• ASSIGNMENT
Return every entry exactly as written.

• DATA FOR THIS TASK

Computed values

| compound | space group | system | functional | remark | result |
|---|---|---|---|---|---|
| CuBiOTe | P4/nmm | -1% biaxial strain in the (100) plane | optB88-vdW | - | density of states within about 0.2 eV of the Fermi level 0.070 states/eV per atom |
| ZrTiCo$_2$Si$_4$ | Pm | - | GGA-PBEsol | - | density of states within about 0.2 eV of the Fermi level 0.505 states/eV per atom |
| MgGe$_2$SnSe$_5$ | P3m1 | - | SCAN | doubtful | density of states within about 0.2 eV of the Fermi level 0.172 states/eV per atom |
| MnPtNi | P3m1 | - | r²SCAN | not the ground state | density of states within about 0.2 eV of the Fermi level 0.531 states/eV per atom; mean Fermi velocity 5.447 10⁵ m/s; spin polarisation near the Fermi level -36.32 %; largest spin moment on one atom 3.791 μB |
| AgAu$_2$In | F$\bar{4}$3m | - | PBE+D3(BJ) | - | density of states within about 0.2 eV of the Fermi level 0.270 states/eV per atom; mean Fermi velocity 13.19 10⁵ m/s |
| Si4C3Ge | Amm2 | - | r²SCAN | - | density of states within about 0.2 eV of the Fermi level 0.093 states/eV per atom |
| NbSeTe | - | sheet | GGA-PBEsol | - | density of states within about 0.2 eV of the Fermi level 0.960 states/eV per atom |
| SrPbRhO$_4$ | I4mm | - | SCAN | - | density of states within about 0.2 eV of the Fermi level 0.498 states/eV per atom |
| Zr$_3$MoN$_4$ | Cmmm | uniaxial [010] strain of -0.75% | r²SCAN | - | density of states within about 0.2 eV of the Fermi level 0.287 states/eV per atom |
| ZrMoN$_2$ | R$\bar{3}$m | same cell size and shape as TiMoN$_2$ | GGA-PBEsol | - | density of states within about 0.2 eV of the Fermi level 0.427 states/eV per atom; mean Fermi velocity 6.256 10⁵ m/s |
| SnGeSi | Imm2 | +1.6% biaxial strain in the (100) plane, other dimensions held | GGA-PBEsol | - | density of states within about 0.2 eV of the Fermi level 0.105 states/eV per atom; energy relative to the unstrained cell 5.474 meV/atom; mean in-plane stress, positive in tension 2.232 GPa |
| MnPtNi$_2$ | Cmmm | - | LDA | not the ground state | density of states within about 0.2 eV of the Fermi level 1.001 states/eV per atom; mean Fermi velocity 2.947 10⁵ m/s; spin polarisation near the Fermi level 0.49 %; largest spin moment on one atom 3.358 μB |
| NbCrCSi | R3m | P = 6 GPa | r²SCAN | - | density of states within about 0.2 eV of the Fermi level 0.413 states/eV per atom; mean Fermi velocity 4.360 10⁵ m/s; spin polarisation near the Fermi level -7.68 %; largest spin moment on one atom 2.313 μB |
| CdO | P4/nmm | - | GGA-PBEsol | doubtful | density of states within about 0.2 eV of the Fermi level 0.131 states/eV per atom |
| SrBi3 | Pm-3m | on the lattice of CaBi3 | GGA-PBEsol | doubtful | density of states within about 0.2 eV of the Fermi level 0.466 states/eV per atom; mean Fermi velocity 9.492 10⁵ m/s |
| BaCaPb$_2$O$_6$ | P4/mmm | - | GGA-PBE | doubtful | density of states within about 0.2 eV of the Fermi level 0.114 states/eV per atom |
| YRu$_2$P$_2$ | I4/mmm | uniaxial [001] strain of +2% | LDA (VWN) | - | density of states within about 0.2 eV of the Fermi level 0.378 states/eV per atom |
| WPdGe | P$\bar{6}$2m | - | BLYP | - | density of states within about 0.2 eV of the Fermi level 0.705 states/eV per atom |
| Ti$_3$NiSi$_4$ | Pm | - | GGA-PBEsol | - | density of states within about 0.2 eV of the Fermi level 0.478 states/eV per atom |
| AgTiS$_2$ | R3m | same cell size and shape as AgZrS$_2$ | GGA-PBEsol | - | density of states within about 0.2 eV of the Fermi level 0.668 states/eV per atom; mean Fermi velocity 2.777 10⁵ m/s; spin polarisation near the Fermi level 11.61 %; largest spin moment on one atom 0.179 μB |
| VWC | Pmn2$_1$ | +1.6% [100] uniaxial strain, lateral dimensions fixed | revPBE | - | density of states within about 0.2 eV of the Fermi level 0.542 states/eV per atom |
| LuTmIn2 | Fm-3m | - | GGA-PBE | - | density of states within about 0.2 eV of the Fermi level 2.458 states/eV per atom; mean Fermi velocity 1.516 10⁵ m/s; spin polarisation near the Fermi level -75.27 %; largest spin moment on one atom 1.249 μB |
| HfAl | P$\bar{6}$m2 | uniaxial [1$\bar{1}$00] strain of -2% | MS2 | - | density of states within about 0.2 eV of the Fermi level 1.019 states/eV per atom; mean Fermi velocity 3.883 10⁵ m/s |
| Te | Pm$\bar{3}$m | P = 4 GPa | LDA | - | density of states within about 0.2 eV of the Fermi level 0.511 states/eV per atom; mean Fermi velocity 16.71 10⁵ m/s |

• SOLUTION TO THIS EXERCISE
Computed values

| compound | space group | system | functional | remark | result |
|---|---|---|---|---|---|
| CuBiOTe | P4/nmm | -1% biaxial strain in the (100) plane | optB88-vdW | - | density of states within about 0.2 eV of the Fermi level 0.070 states/eV per atom |
| ZrTiCo$_2$Si$_4$ | Pm | - | GGA-PBEsol | - | density of states within about 0.2 eV of the Fermi level 0.505 states/eV per atom |
| MgGe$_2$SnSe$_5$ | P3m1 | - | SCAN | doubtful | density of states within about 0.2 eV of the Fermi level 0.172 states/eV per atom |
| MnPtNi | P3m1 | - | r²SCAN | not the ground state | density of states within about 0.2 eV of the Fermi level 0.531 states/eV per atom; mean Fermi velocity 5.447 10⁵ m/s; spin polarisation near the Fermi level -36.32 %; largest spin moment on one atom 3.791 μB |
| AgAu$_2$In | F$\bar{4}$3m | - | PBE+D3(BJ) | - | density of states within about 0.2 eV of the Fermi level 0.270 states/eV per atom; mean Fermi velocity 13.19 10⁵ m/s |
| Si4C3Ge | Amm2 | - | r²SCAN | - | density of states within about 0.2 eV of the Fermi level 0.093 states/eV per atom |
| NbSeTe | - | sheet | GGA-PBEsol | - | density of states within about 0.2 eV of the Fermi level 0.960 states/eV per atom |
| SrPbRhO$_4$ | I4mm | - | SCAN | - | density of states within about 0.2 eV of the Fermi level 0.498 states/eV per atom |
| Zr$_3$MoN$_4$ | Cmmm | uniaxial [010] strain of -0.75% | r²SCAN | - | density of states within about 0.2 eV of the Fermi level 0.287 states/eV per atom |
| ZrMoN$_2$ | R$\bar{3}$m | same cell size and shape as TiMoN$_2$ | GGA-PBEsol | - | density of states within about 0.2 eV of the Fermi level 0.427 states/eV per atom; mean Fermi velocity 6.256 10⁵ m/s |
| SnGeSi | Imm2 | +1.6% biaxial strain in the (100) plane, other dimensions held | GGA-PBEsol | - | density of states within about 0.2 eV of the Fermi level 0.105 states/eV per atom; energy relative to the unstrained cell 5.474 meV/atom; mean in-plane stress, positive in tension 2.232 GPa |
| MnPtNi$_2$ | Cmmm | - | LDA | not the ground state | density of states within about 0.2 eV of the Fermi level 1.001 states/eV per atom; mean Fermi velocity 2.947 10⁵ m/s; spin polarisation near the Fermi level 0.49 %; largest spin moment on one atom 3.358 μB |
| NbCrCSi | R3m | P = 6 GPa | r²SCAN | - | density of states within about 0.2 eV of the Fermi level 0.413 states/eV per atom; mean Fermi velocity 4.360 10⁵ m/s; spin polarisation near the Fermi level -7.68 %; largest spin moment on one atom 2.313 μB |
| CdO | P4/nmm | - | GGA-PBEsol | doubtful | density of states within about 0.2 eV of the Fermi level 0.131 states/eV per atom |
| SrBi3 | Pm-3m | on the lattice of CaBi3 | GGA-PBEsol | doubtful | density of states within about 0.2 eV of the Fermi level 0.466 states/eV per atom; mean Fermi velocity 9.492 10⁵ m/s |
| BaCaPb$_2$O$_6$ | P4/mmm | - | GGA-PBE | doubtful | density of states within about 0.2 eV of the Fermi level 0.114 states/eV per atom |
| YRu$_2$P$_2$ | I4/mmm | uniaxial [001] strain of +2% | LDA (VWN) | - | density of states within about 0.2 eV of the Fermi level 0.378 states/eV per atom |
| WPdGe | P$\bar{6}$2m | - | BLYP | - | density of states within about 0.2 eV of the Fermi level 0.705 states/eV per atom |
| Ti$_3$NiSi$_4$ | Pm | - | GGA-PBEsol | - | density of states within about 0.2 eV of the Fermi level 0.478 states/eV per atom |
| AgTiS$_2$ | R3m | same cell size and shape as AgZrS$_2$ | GGA-PBEsol | - | density of states within about 0.2 eV of the Fermi level 0.668 states/eV per atom; mean Fermi velocity 2.777 10⁵ m/s; spin polarisation near the Fermi level 11.61 %; largest spin moment on one atom 0.179 μB |
| VWC | Pmn2$_1$ | +1.6% [100] uniaxial strain, lateral dimensions fixed | revPBE | - | density of states within about 0.2 eV of the Fermi level 0.542 states/eV per atom |
| LuTmIn2 | Fm-3m | - | GGA-PBE | - | density of states within about 0.2 eV of the Fermi level 2.458 states/eV per atom; mean Fermi velocity 1.516 10⁵ m/s; spin polarisation near the Fermi level -75.27 %; largest spin moment on one atom 1.249 μB |
| HfAl | P$\bar{6}$m2 | uniaxial [1$\bar{1}$00] strain of -2% | MS2 | - | density of states within about 0.2 eV of the Fermi level 1.019 states/eV per atom; mean Fermi velocity 3.883 10⁵ m/s |
| Te | Pm$\bar{3}$m | P = 4 GPa | LDA | - | density of states within about 0.2 eV of the Fermi level 0.511 states/eV per atom; mean Fermi velocity 16.71 10⁵ m/s |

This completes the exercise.